Across the material below, how many lines contain the word "functional"? Respond with the number only.

### Data below:
--------------------------------------------------

First-principles data

compound & symmetry & functional & remark & energy of mixing from K2PtTe2 and K2PtSe2 in the Immm structure [meV/atom] \\
\hline
monoclinic ordered K2PtTe1.5Se0.5 & Cm & PBE0 & doubtful: it includes the strain energy of another functional's geometry & 10.31 \\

--------------------------------------------------

### Exercise response:
2